HOW TO COMPLETE THIS TASK:
Only the lines from the one with "- vanadium(II) sulfide" through the last belong in the output; print them exactly as given below.

Saved entries:
"""

- Sc4ZrN5 (Immm): ML-r2SCAN meta-GGA shear modulus 176 GPa
- gold(III) phosphate (P-1): ML-r²SCAN and r²SCAN+rVV10 clamped-ion dielectric permittivity ε(∞) 3.87
- TeF8 (R-3): ML-r2SCAN meta-GGA high-frequency dielectric constant ε∞ (r2SCAN) 2.04
- amorphous Sn57In21Si15Ca7 oxide: ML-r²SCAN+rVV10 (remark: a learned potential made the glass) energy of formation from the elements -2.01 eV/atom
- NiMnLa2O6 (P-1): ML-r²SCAN+U (remark: without LO-TO splitting) maximum zone-center phonon frequency (no LO-TO splitting) 673 cm^-1
- vanadium(II) sulfide (P63/mmc): ML-r2SCAN meta-GGA bulk resistivity at room temperature 46.0 micro-ohm cm
- GaAlSrO4 (Cmc21), (221) facet: ML-r2SCAN meta-GGA γ_surf 1.22 J m⁻²
- ZnBeO2 (Cmcm): ML-r2SCAN meta-GGA (remark: without LO-TO splitting) maximum zone-center phonon frequency (no LO-TO splitting) 821 cm^-1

"""

RESULT OF THE EXERCISE:
- vanadium(II) sulfide (P63/mmc): ML-r2SCAN meta-GGA bulk resistivity at room temperature 46.0 micro-ohm cm
- GaAlSrO4 (Cmc21), (221) facet: ML-r2SCAN meta-GGA γ_surf 1.22 J m⁻²
- ZnBeO2 (Cmcm): ML-r2SCAN meta-GGA (remark: without LO-TO splitting) maximum zone-center phonon frequency (no LO-TO splitting) 821 cm^-1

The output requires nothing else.